ACTIVITY
Show every line of the data below that includes the word "positive".

THE DATA
Q: What does DD-PBE0 give for F at an interstitial site in a-Ga2O3 (site of a twofold-coordinated fluoride anion at charge -1, F–Ga distances of 2.03 and 2.08 Å, Fermi energy at the conduction band edge, with respect to ½F2) (remark: a learned potential made the glass; not checked against measurements; one site in one model)?
A: The energy required to form the defect in charge state -1 is -4.07 eV.

Q: What does DFT-HSE06 give for Rh on Si's site in zinc-blende SiGe [F-43m] (an ordered alloy, net spin 0 μB at charge +1 and 1 μB at charge 0) (remark: the same atoms are lower as another defect; such values missed their lab check)?
A: The reorganisation energy λ for q = +1, starting at the q = 0 equilibrium geometry is 0.15 eV, the Huang–Rhys factor in charge state +1, starting from the geometry of charge state 0 is 12, the effective phonon frequency ħΩ for charge state +1 in the +1/0 configuration coordinate diagram is 13 meV, the reorganisation energy λ for q = 0, starting at the q = +1 equilibrium geometry is 0.14 eV, the Huang–Rhys factor in charge state 0, starting from the geometry of charge state +1 is 12 and the effective phonon frequency ħΩ for charge state 0 in the +1/0 configuration coordinate diagram is 12 meV.

Task: estimate the scalar-relativistic r2SCAN result for an isolated pair of neutral N and Ta atoms (lowest electronic state found).
Answer: E_HOMO at R = 1.1 Å -3.97 eV, E_HOMO at R = 1.2 Å -3.95 eV, E_HOMO at R = 1.3 Å -4.78 eV, E_HOMO at R = 1.4 Å -5.10 eV and E_HOMO at R = 1.5 Å -5.38 eV

Task: estimate the DFT-HSE06 result for missing O atom with N added, near the boundary of amorphous Al2O3 on amorphous In3GaZn2O8 (distance from interface 1 into the amorphous In3GaZn2O8: 0.4 Å) (remark: one site in one model; shallow levels aren't counted; the passivant doesn't stay bonded at the defect).
Answer: energetically favored charge state with the Fermi level at the top of the valence band of amorphous In3GaZn2O8 2 e and stable charge state at the CBM of amorphous In3GaZn2O8 0.00 e

Q: What does PBEsol on r2SCAN+rVV10 geometries give for V_O point defect at the 180° DW on (100) in o-HfO2 (Pca2_1) (tetragonal mode preserved across the wall, polar layers in registry, charge state 0, defect at (0.25, 0.25, 0.25) in the nonpolar parent cell, 4-fold coordinated O site, one defect per 51 Å² of wall) (remark: not checked against measurements; the fixed cell favours places midway through a step)?
A: The E_b to the domain wall (positive if attractive) is 0.031 eV.

Task: estimate the r2SCAN-D4//PBE0-D3(BJ) result for the gas-phase reaction LuBr3 → LuBr2 + Br (remark: not checked against measurements).
Answer: bond dissociation enthalpy (BDE) at 298 K 446.7 kJ mol⁻¹

Task: estimate the HSE06 on r2SCAN+rVV10 geometries result for V_O point defect at the 180° DW on (110) in o-Hf0.5Zr0.5O2 (Pca2_1) (with the tetragonal pattern reversed and the polar layers in register, cations ordered in planes that alternate along c, charge +2, defect at (0.25, 0.25, 0.25) of the non-polar parent's cell, 4-fold O site, one defect per 74 Å² of wall) (remark: not checked against measurements; uncorrected for its images' field, which can attract the wall).
Answer: E_b to the domain wall (positive if attractive) 0.094 eV and magnitude of the defect energy difference between the two domains 0.142 eV

Task: estimate the r2SCAN+rVV10//rev-vdW-DF2 result for Al(N(CH3)2)Cl2 adsorbed on Al-terminated γ-TiAl(110) (remark: the same calculation in rev-vdW-DF2 missed its lab check; the slab's lower magnetic state isn't used).
Answer: adsorption energy E_ads (negative = bound) -2.61 eV and energy of formation from Al(s), CH4(g), NH3(g), HCl(g) and H2(g) -2.99 eV

Task: estimate the HSE06 on r2SCAN+rVV10 geometries result for a polar o-phase (Pca21) ZrO2 (001) film with 6 layers of metal ions and vacuum on both sides (polar along c, each face with 1 NH in place of 1 O per 27 Å² surface cell, polarity labels refer to the as-cut slab) (remark: not checked against measurements; the film left that phase as it relaxed, and what it became depends on the search).
Answer: excess energy normalised to surface area, averaged over both sides, taking the crystal and free NH3 and H2O at 0 K as zero 1.941 J m-2 and total energy referenced to the monoclinic (P21/c) bulk crystal and isolated NH3 and H2O at T = 0 K 601.6 meV per cation

Q: What does PBE0-D3(BJ)//ωB97X-D3(BJ) give for the gas-phase dissociative ionization e⁻ + dmae → (CH3)2NCH2CHO⁺ + H + 2 e⁻ (parent molecule: 2-dimethylaminoethoxyl radical) (remark: not checked against measurements)?
A: The reaction threshold energy from thermochemistry at 0 K is 8.61 eV.

Task: estimate the DFT-r2SCAN result for vacancy-compensated Sr-doped HfO2 (monoclinic, P21/c) with 3.12% Sr on cation sites and 1.56% vacancies on O sites (ε_xx = ε_yy = 0% referred to the polar phase's (111) plane, this phase's own lowest-energy orientation, one SQS realization, Hf31SrO63) (remark: not checked against measurements; the monoclinic phase is strongly distorted).
Answer: shortest cell edge in the pseudocubic setting 5.071 Å, intermediate pseudocubic lattice constant 5.174 Å and largest pseudocubic lattice parameter 5.424 Å

Q: What does DFT-r2SCAN give for monoclinic (P21/c) HfO2 with Gd on 6.25% of the cation sites, Ti on 3.12% of the cation sites and compensating vacancies on 1.56% of the O sites (stress-free, one quasi-random Hf29Gd2TiO63 cell)?
A: The ⟨ε^S⟩, static relative permittivity is 18.0, the minimum principal value of the static relative permittivity tensor at fixed strain is 15.4, the middle eigenvalue of the static dielectric tensor at fixed strain is 18.4 and the highest principal component of the static clamped-strain permittivity is 20.1.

ANSWER SECTION
A: The E_b to the domain wall (positive if attractive) is 0.031 eV.
Answer: E_b to the domain wall (positive if attractive) 0.094 eV and magnitude of the defect energy difference between the two domains 0.142 eV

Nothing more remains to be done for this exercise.